How many lines in the records below contain the string "surface"? Answer with the number alone.

Items listed in a dataset:
·····

## scheelite NbLaO4 (001), slab thickness = 11.5 Å
PET-OMAD-S (machine-learned potential) results
surface energy σ: 0.36 J/m2

## WSiC2 (11-20) (R3m), slab thickness = 4.7 Å
PET-OMAD-S (machine-learned potential) results
surface energy σ: 2.24 J/m2

## GaIn2As2Sb (010) (Imm2), slab thickness = 12.9 Å
PET-MAD-S 1.6 (machine-learned potential) results
surface energy σ: 0.59 J/m2

## ZrTi2N3 (P-3m1), (10-10) surface, 8.0 Å film
GGA-PBEsol results
surface energy σ: 2.92 J/m2

## Na4SSe (P4/mmm), (101) surface, 11.5 Å film
AM05 results
surface energy σ: 0.24 J/m2

## InN (110) (F-43m), slab thickness = 12.5 Å
MACE-MPA-0 (machine-learned potential) results
surface energy σ: 1.28 J/m2

## AlCuNi (110) (I4mm), slab thickness = 10.3 Å
LDA results
remark: doubtful: it includes the strain energy of another functional's geometry
surface energy σ: 1.99 J/m2

## BaSrHf2O6 (I-42m), (100) surface, 5.8 Å film
MACE-MPA-0 (machine-learned potential) results
surface energy σ: 0.97 J/m2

·····

Response below: 11